_WORK ORDER_
In the records below, find the line with "Rh 6.738 5.446 8.2"; retype that line and all the following lines through the end, exactly, and add nothing.
*** GIVEN DATA ***
Te 4.447 -4.35 -1.49
Te 10.348 -4.369 -1.49
Te 1.427 -1.484 -1.526
Te 7.317 -1.506 -1.507
Te 10.352 1.544 -1.485
Te 4.468 1.636 -1.537
Te 7.342 4.279 -1.53
Cu 11.782 -11.782 -0.002
Si 8.823 -2.938 -0.002
Cu 5.829 0.052 -0.05
Si 8.839 3.011 -0.002
Te 10.255 -7.326 1.499
Te 7.383 -4.439 1.487
Te 4.37 -1.425 1.467
Te 10.267 -1.433 1.49
Te 7.418 1.448 1.469
Be 8.823 -5.875 2.887
Be 8.833 0.016 2.881

One Si vacancy (Be6Cu12Si5Te24, charge -4), loosely relaxed in r2SCAN:
47
Lattice="2.9463 -8.8388 -5.7699 2.9463 8.8388 -5.7699 8.8388 -2.9463 5.7699" pbc="T T T"
Cu 5.874 -0.009 -11.491
Cu 5.999 -2.907 -8.657
Be 8.834 -0.149 -8.642
Cu 5.787 2.901 -8.617
Te 4.411 -4.446 -7.274
Te 7.385 -1.337 -7.254
Te 4.384 1.329 -7.226
Si 5.896 -5.923 -5.783
Cu 8.773 -2.893 -5.831
Si 11.743 0.01 -5.751
Cu 3.001 2.885 -5.814
Si 5.904 5.847 -5.783
Cu 3.006 -2.899 -5.705
Cu 8.796 2.866 -5.666
Te 7.287 -4.376 -4.288
Te 4.559 -1.478 -4.312
Te 10.278 -1.472 -4.297
Te 7.208 1.445 -4.312
Te 4.497 4.36 -4.289
Te 4.479 -7.405 -4.24
Te 13.173 -4.37 -4.217
Cu 8.832 -5.87 -2.887
Be 5.741 -2.953 -2.923
Be 11.761 -2.78 -2.862
Cu 2.979 -0.091 -2.916
Cu 8.797 0.108 -2.895
Be 6.025 2.927 -2.94
Be 11.795 2.924 -2.879
Cu 8.845 5.883 -2.881
Te 10.353 -10.245 -1.484
Te 7.319 -7.43 -1.511
Te 4.449 -4.444 -1.468
Te 10.359 -4.347 -1.491
Te 7.338 -1.554 -1.538
Te 1.422 -1.528 -1.46
Te 4.463 1.531 -1.544
Te 10.375 1.517 -1.454
Te 7.315 4.4 -1.453
Cu 5.927 0.006 -0.058
Si 8.832 -2.948 -0.001
Si 8.869 2.988 -0.026
Te 4.42 -1.448 1.426
Te 10.27 -7.316 1.458
Te 7.416 -4.485 1.5
Te 10.272 -1.446 1.508
Te 7.429 1.454 1.472
Be 8.866 0.011 2.88

One Si vacancy (Be6Cu12Si5Te24, charge -3, atomic moments summing to 0.7 μB), loosely relaxed in r2SCAN:
47
Lattice="2.9463 -8.8388 -5.7699 2.9463 8.8388 -5.7699 8.8388 -2.9463 5.7699" pbc="T T T"
Cu 5.877 -0.014 -11.502
Cu 5.983 -2.925 -8.651
Be 8.82 -0.104 -8.653
Cu 5.8 2.927 -8.647
Te 4.402 -4.455 -7.265
Te 7.371 -1.351 -7.274
Te 4.421 1.348 -7.261
Si 5.91 -5.92 -5.791
Cu 8.774 -2.882 -5.812
Si 11.749 0.009 -5.756
Cu 3.02 2.883 -5.799
Si 5.903 5.857 -5.782
Cu 3.007 -2.899 -5.701
Cu 8.794 2.873 -5.673
Te 4.472 -7.391 -4.263
Te 7.289 -4.371 -4.285
Te 4.564 -1.464 -4.331
Te 10.291 -1.467 -4.276
Te 7.209 1.456 -4.321
Te 4.505 4.359 -4.275
Te 13.185 -4.387 -4.232
Cu 8.83 -5.871 -2.889
Be 5.734 -2.945 -2.926
Be 11.777 -2.832 -2.857
Cu 2.982 -0.09 -2.917
Cu 8.776 0.097 -2.891
Be 6.028 2.926 -2.92
Be 11.789 2.925 -2.871
Te 10.352 -10.253 -1.483
Te 7.315 -7.423 -1.505
Te 4.45 -4.433 -1.469
Te 10.358 -4.358 -1.486
Te 7.324 -1.556 -1.531
Te 1.426 -1.529 -1.465
Te 4.471 1.523 -1.541
Te 10.368 1.497 -1.459
Te 7.318 4.409 -1.451
Si 8.83 -2.947 0
Cu 5.917 -0.003 -0.041
Si 8.857 2.97 -0.012
Te 4.405 -1.446 1.449
Te 10.263 -7.304 1.456
Te 7.413 -4.483 1.497
Te 10.277 -1.45 1.505
Te 7.423 1.446 1.48
Cu 5.901 -2.955 2.886
Be 8.864 0.005 2.885

One interstitial Te atom (Be6Cu12Si6Te25, charge -2), loosely relaxed in r2SCAN:

Relaxed structures from a DFT study of interstitial N at the (101) twin boundary in MnP-type NiSi

They can include metastable forms and reference structures, such as a clean host or a free molecule. Learned potentials proposed many of the starting structures, and made any amorphous part.

A periodic cell (NNi112Si112), relaxed in r2SCAN with the first 40 atoms held:
225
Lattice="6.6893 7.5588 0 -6.6893 7.5588 0 0 0 26.6576" pbc="T T T"
Si -4.18 5.128 0.208
Si 2.509 5.129 0.208
Si -0.836 4.463 0.3
Ni -2.244 6.385 0.345
Ni 0.572 6.385 0.345
Ni 4.445 6.385 0.345
Si -0.836 12.023 0.3
Ni 0.572 13.943 0.345
Ni -2.636 4.137 1.7
Ni 0.964 4.137 1.699
Ni -2.636 11.696 1.7
Ni 0.964 11.696 1.699
Si 0.841 1.821 1.822
Ni -4.182 7.773 1.778
Ni 2.507 7.773 1.778
Si -2.514 9.378 1.822
Si 0.841 9.38 1.822
Si 4.175 9.378 1.822
Ni -0.835 7.816 1.908
Ni 5.854 7.816 1.908
Ni -0.835 4.036 24.75
Ni -0.835 11.595 24.75
Si -2.514 5.599 24.836
Si 0.841 5.6 24.835
Si 4.175 5.599 24.836
Si 0.841 13.159 24.835
Ni 2.507 3.994 24.88
Ni 2.507 11.553 24.88
Ni -5.725 7.917 24.958
Ni -2.636 7.916 24.958
Ni 0.964 7.916 24.958
Ni 4.053 7.916 24.958
Ni -2.244 2.605 26.313
Ni 0.572 2.605 26.313
Ni -2.244 10.165 26.313
Ni 0.572 10.164 26.313
Si -0.836 8.243 26.357
Si 5.853 8.243 26.357
Si -4.18 8.908 26.449
Si 2.509 8.908 26.449
Si -2.507 6.303 2.582
Si 0.833 6.301 2.584
Si 4.183 6.302 2.587
Si 0.83 13.86 2.583
Si -0.838 4.365 3.185
Si -0.837 11.922 3.195
Si 2.509 4.398 3.317
Si 2.508 11.96 3.308
Si -4.178 8.859 3.827
Si 2.506 8.855 3.825
Si -0.835 1.296 3.882
Si -0.842 8.859 3.884
Ni -2.505 2.857 4.017
Ni 0.828 2.863 4.018
Ni -2.506 10.421 4.037
Ni 0.832 10.421 4.019
Ni -4.184 6.605 4.128
Ni -0.836 6.569 4.134
Ni 2.505 6.603 4.136
Ni -0.835 14.126 4.141
Ni -5.835 8.206 5.445
Ni 0.829 8.205 5.445
Ni 4.176 8.195 5.45
Ni -0.84 4.351 5.491
Ni 2.502 4.356 5.546
Ni -2.514 8.214 5.466
Ni -0.826 11.916 5.503
Ni 2.513 11.907 5.533
Si -2.509 5.943 5.664
Si 0.831 5.944 5.691
Si 4.184 5.925 5.678
Si 0.841 13.502 5.691
Si -2.507 2.833 6.277
Si 0.836 2.846 6.287
Si -2.507 10.423 6.314
Si 0.829 10.404 6.287
Si -4.188 8.495 7.038
Si -0.83 8.489 7.034
Si 2.492 8.462 7.003
Si 5.87 8.456 6.998
Si -4.172 5.396 7.614
Si -0.849 5.389 7.6
Si 2.482 5.386 7.67
Si -0.814 12.937 7.655
Ni 4.181 6.948 7.766
Ni -5.829 6.955 7.819
Ni -2.51 6.998 7.763
Ni 0.805 6.955 7.819
Ni -0.839 3.119 7.859
Ni 2.488 3.127 7.885
Ni -0.819 10.682 7.881
Ni 2.509 10.68 7.864
Ni -2.506 4.785 9.134
Ni 0.758 4.757 9.206
Ni 2.466 8.395 9.245
Ni 5.897 8.395 9.245
Ni -2.507 12.277 9.19
Ni 0.911 12.315 9.206
Ni -4.208 8.493 9.313
Ni -0.812 8.492 9.313
Si 4.181 10.007 9.311
Si 0.782 2.466 9.471
Si -2.509 10.036 9.507
Si 0.888 10.023 9.47
Si 4.182 6.908 9.988
Si -2.509 6.951 10.01
Si -5.821 6.941 10.143
Si 0.802 6.942 10.143
Si 2.46 4.979 10.722
Si -0.788 12.538 10.723
Si -4.086 5.041 10.834
Si -0.932 5.042 10.834
N 4.18 10.004 11.096
Ni 0.736 3.512 11.431
Ni 0.934 11.069 11.431
Si -0.891 1.848 11.502
Si 2.562 9.406 11.502
Si -4.199 9.567 11.505
Si -0.821 9.566 11.504
Ni 2.64 7.136 11.612
Ni 5.72 7.137 11.614
Ni -4.039 7.246 11.645
Ni -0.979 7.246 11.646
Ni -2.509 11.151 11.552
Ni -2.51 3.948 12.314
Ni 2.227 4.959 12.977
Si -5.869 6.936 13.013
Si 0.851 6.935 13.012
Ni -0.556 12.517 12.978
Ni -0.43 5.049 13.073
Si 4.18 6.149 13.115
Si -2.51 6.163 13.128
Ni 2.1 12.608 13.072
Si -2.509 9.997 13.523
Si 0.85 3.14 13.649
Ni -0.521 1.201 13.661
Ni -4.461 8.776 13.673
Ni -0.556 8.776 13.672
Ni 2.192 8.759 13.662
Si 0.822 10.698 13.65
Si 4.18 9.732 13.943
Ni 2.663 3.449 15.033
Ni -0.992 11.008 15.031
Ni -0.925 3.467 15.058
Ni -2.509 7.356 15.098
Ni 4.18 7.402 15.089
Ni 2.597 11.025 15.06
Si -4.189 5.786 15.209
Si -0.832 5.785 15.209
Si 2.523 5.764 15.151
Ni -5.872 7.336 15.242
Ni 0.852 7.336 15.242
Si -0.854 13.322 15.153
Si -0.824 1.288 15.932
Si -4.179 8.834 15.915
Si -0.838 8.835 15.914
Si 2.496 8.846 15.933
Si 0.859 3.218 16.535
Si 0.812 10.778 16.536
Si -2.508 3.187 16.648
Si -2.508 10.735 16.662
Si -2.508 6.285 17.175
Si 0.837 6.287 17.223
Si 4.181 6.297 17.162
Si 0.834 13.845 17.223
Ni -0.832 4.721 17.368
Ni 2.51 4.727 17.361
Ni -0.838 12.285 17.362
Ni 2.505 12.28 17.368
Ni 0.841 1.014 17.481
Ni -2.507 8.53 17.47
Ni 4.182 8.537 17.477
Ni 0.829 8.573 17.481
Ni 0.835 3.217 18.84
Ni -4.177 6.931 18.796
Ni -0.842 6.928 18.801
Ni 2.51 6.93 18.792
Ni 5.849 6.927 18.797
Ni 0.832 10.776 18.841
Ni -2.509 3.218 18.879
Ni -2.509 10.78 18.884
Si -0.836 1.628 19.033
Si -4.181 9.195 19.016
Si -0.839 9.187 19.03
Si 2.505 9.195 19.019
Si -4.184 4.727 19.634
Si -0.833 4.721 19.639
Si 2.505 4.73 19.63
Si -0.833 12.283 19.635
Si -2.507 6.644 20.37
Si 0.832 6.65 20.366
Si 4.182 6.647 20.366
Si -5.856 6.65 20.366
Si 0.836 2.185 20.971
Si -2.507 9.736 20.984
Si 0.835 9.743 20.971
Si 4.182 9.735 20.982
Ni -4.181 8.155 21.119
Ni 2.507 8.154 21.118
Ni -2.514 4.441 21.207
Ni 0.844 4.444 21.202
Ni -0.835 8.156 21.16
Ni 5.856 8.155 21.159
Ni -2.515 12.001 21.204
Ni 0.839 12.003 21.202
Ni -0.836 2.8 22.521
Ni 2.506 2.834 22.527
Ni -0.837 10.358 22.521
Ni 2.506 10.394 22.527
Ni -2.505 6.649 22.635
Ni 4.184 6.649 22.633
Ni -5.86 6.65 22.635
Ni 0.831 6.65 22.635
Si -4.183 5.087 22.832
Si -0.836 5.086 22.777
Si 2.508 5.086 22.833
Si -0.838 12.644 22.777
Si -4.182 8.185 23.345
Si 2.508 8.186 23.345
Si -0.837 8.149 23.467
Si 5.853 8.15 23.466
Si 0.831 2.524 24.074
Si -2.506 10.084 24.076
Si 0.833 10.083 24.074
Si 4.183 10.084 24.075

A periodic cell (NNi112Si112), relaxed in r2SCAN with the first 40 atoms held:
225
Lattice="6.6893 7.5588 0 -6.6893 7.5588 0 0 0 26.6576" pbc="T T T"
Si -4.18 5.128 0.208
Si 2.509 5.129 0.208
Si -0.836 4.463 0.3
Ni -2.244 6.385 0.345
Ni 0.572 6.385 0.345
Ni 4.445 6.385 0.345
Si -0.836 12.023 0.3
Ni 0.572 13.943 0.345
Ni -2.636 4.137 1.7
Ni 0.964 4.137 1.699
Ni -2.636 11.696 1.7
Ni 0.964 11.696 1.699
Si 0.841 1.821 1.822
Ni -4.182 7.773 1.778
Ni 2.507 7.773 1.778
Si -2.514 9.378 1.822
Si 0.841 9.38 1.822
Si 4.175 9.378 1.822
Ni -0.835 7.816 1.908
Ni 5.854 7.816 1.908
Ni -0.835 4.036 24.75
Ni -0.835 11.595 24.75
Si -2.514 5.599 24.836
Si 0.841 5.6 24.835
Si 4.175 5.599 24.836
Si 0.841 13.159 24.835
Ni 2.507 3.994 24.88
Ni 2.507 11.553 24.88
Ni -5.725 7.917 24.958
Ni -2.636 7.916 24.958
Ni 0.964 7.916 24.958
Ni 4.053 7.916 24.958
Ni -2.244 2.605 26.313
Ni 0.572 2.605 26.313
Ni -2.244 10.165 26.313
Ni 0.572 10.164 26.313
Si -0.836 8.243 26.357
Si 5.853 8.243 26.357
Si -4.18 8.908 26.449
Si 2.509 8.908 26.449
Si -2.504 6.3 2.582
Si 0.832 6.299 2.581
Si 4.183 6.301 2.583
Si 0.835 13.859 2.583
Si -0.834 4.362 3.187
Si -0.835 11.921 3.187
Si 2.509 4.399 3.308
Si 2.509 11.956 3.31
Si -4.172 8.852 3.822
Si 2.504 8.854 3.822
Si -0.831 1.295 3.88
Si -0.835 8.854 3.881
Ni -2.503 2.856 4.012
Ni 0.838 2.856 4.012
Ni -2.502 10.416 4.024
Ni 0.831 10.416 4.022
Ni -4.174 6.598 4.129
Ni -0.833 6.563 4.136
Ni 2.504 6.6 4.127
Ni -0.833 14.123 4.133
Ni -5.826 8.189 5.434
Ni 0.839 8.198 5.448
Ni 4.169 8.188 5.428
Ni 2.509 4.341 5.531
Ni -0.827 4.352 5.489
Ni -2.503 8.195 5.451
Ni -0.831 11.904 5.492
Ni 2.519 11.902 5.534
Si -2.498 5.929 5.677
Si 0.841 5.936 5.686
Si 4.184 5.922 5.664
Si 0.841 13.484 5.673
Relaxed structures from a DFT study of the reaction CNC(CH3)NC* → CNC(CH2)NC* + H* on Rh(111) precovered with 9.9 O per nm²

They can include metastable forms and reference structures, such as a clean host or a free molecule. Learned potentials proposed many of the starting structures, and made any amorphous part.

A slab (O10Rh64), relaxed in rev-vdW-DF2 with the first 32 atoms held:
74
Lattice="10.7803 0 0 -5.3901 9.336 0 0 0 25" pbc="T T F"
Rh 0 1.556 6
Rh 2.695 1.556 6
Rh 5.39 1.556 6
Rh 8.085 1.556 6
Rh -1.347 3.89 6
Rh 1.347 3.89 6
Rh 4.043 3.89 6
Rh 6.738 3.89 6
Rh -2.695 6.224 6
Rh 0 6.224 6
Rh 2.695 6.224 6
Rh 5.39 6.224 6
Rh -4.043 8.558 6
Rh -1.348 8.558 6
Rh 1.348 8.558 6
Rh 4.043 8.558 6
Rh 1.347 0.778 8.2
Rh 4.043 0.778 8.2
Rh 6.738 0.778 8.2
Rh 9.433 0.778 8.2
Rh 0 3.112 8.2
Rh 2.695 3.112 8.2
Rh 5.39 3.112 8.2
Rh 8.085 3.112 8.2
Rh -1.347 5.446 8.2
Rh 1.347 5.446 8.2
Rh 4.043 5.446 8.2
Rh 6.738 5.446 8.2
Rh -2.695 7.78 8.2
Rh 0 7.78 8.2
Rh 2.695 7.78 8.2
Rh 5.39 7.78 8.2
Rh -0.002 0.012 10.348
Rh 4.035 6.998 10.349
Rh 2.712 0.009 10.372
Rh 5.391 0.009 10.36
Rh 8.074 0.001 10.375
Rh 1.36 2.335 10.374
Rh 4.054 2.343 10.397
Rh 6.728 2.33 10.366
Rh 9.427 2.332 10.37
Rh 0.001 4.666 10.379
Rh 2.696 4.66 10.38
Rh 5.395 4.657 10.381
Rh 8.08 4.658 10.377
Rh -1.345 7.011 10.368
Rh 1.353 6.997 10.387
Rh 6.741 6.993 10.352
Rh 5.427 6.306 12.549
Rh -4.091 8.541 12.5
Rh 4.078 8.59 12.513
Rh 0 1.465 12.556
Rh 2.655 1.504 12.629
Rh 8.115 1.513 12.639
Rh -2.805 6.275 12.565
Rh 2.747 6.316 12.624
Rh 1.397 8.545 12.637
Rh -1.418 8.553 12.632
Rh -1.368 3.879 12.706
Rh 1.345 3.87 12.722
Rh 6.732 3.93 12.655
Rh -0.035 6.245 12.68
Rh 4.063 3.951 12.795
Rh 5.379 1.53 12.895
O -0.017 2.921 13.839
O 8.07 3.078 13.849
O -1.514 5.543 13.824
O 1.396 5.516 13.83
O -0.017 7.816 13.829
O 3.871 0.678 13.923
O 6.887 0.678 13.915
O 2.668 3.038 13.873
O 5.453 3.207 13.94
O 4.16 5.674 13.882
***
_WRITTEN RESPONSE_
Rh 6.738 5.446 8.2
Rh -2.695 7.78 8.2
Rh 0 7.78 8.2
Rh 2.695 7.78 8.2
Rh 5.39 7.78 8.2
Rh -0.002 0.012 10.348
Rh 4.035 6.998 10.349
Rh 2.712 0.009 10.372
Rh 5.391 0.009 10.36
Rh 8.074 0.001 10.375
Rh 1.36 2.335 10.374
Rh 4.054 2.343 10.397
Rh 6.728 2.33 10.366
Rh 9.427 2.332 10.37
Rh 0.001 4.666 10.379
Rh 2.696 4.66 10.38
Rh 5.395 4.657 10.381
Rh 8.08 4.658 10.377
Rh -1.345 7.011 10.368
Rh 1.353 6.997 10.387
Rh 6.741 6.993 10.352
Rh 5.427 6.306 12.549
Rh -4.091 8.541 12.5
Rh 4.078 8.59 12.513
Rh 0 1.465 12.556
Rh 2.655 1.504 12.629
Rh 8.115 1.513 12.639
Rh -2.805 6.275 12.565
Rh 2.747 6.316 12.624
Rh 1.397 8.545 12.637
Rh -1.418 8.553 12.632
Rh -1.368 3.879 12.706
Rh 1.345 3.87 12.722
Rh 6.732 3.93 12.655
Rh -0.035 6.245 12.68
Rh 4.063 3.951 12.795
Rh 5.379 1.53 12.895
O -0.017 2.921 13.839
O 8.07 3.078 13.849
O -1.514 5.543 13.824
O 1.396 5.516 13.83
O -0.017 7.816 13.829
O 3.871 0.678 13.923
O 6.887 0.678 13.915
O 2.668 3.038 13.873
O 5.453 3.207 13.94
O 4.16 5.674 13.882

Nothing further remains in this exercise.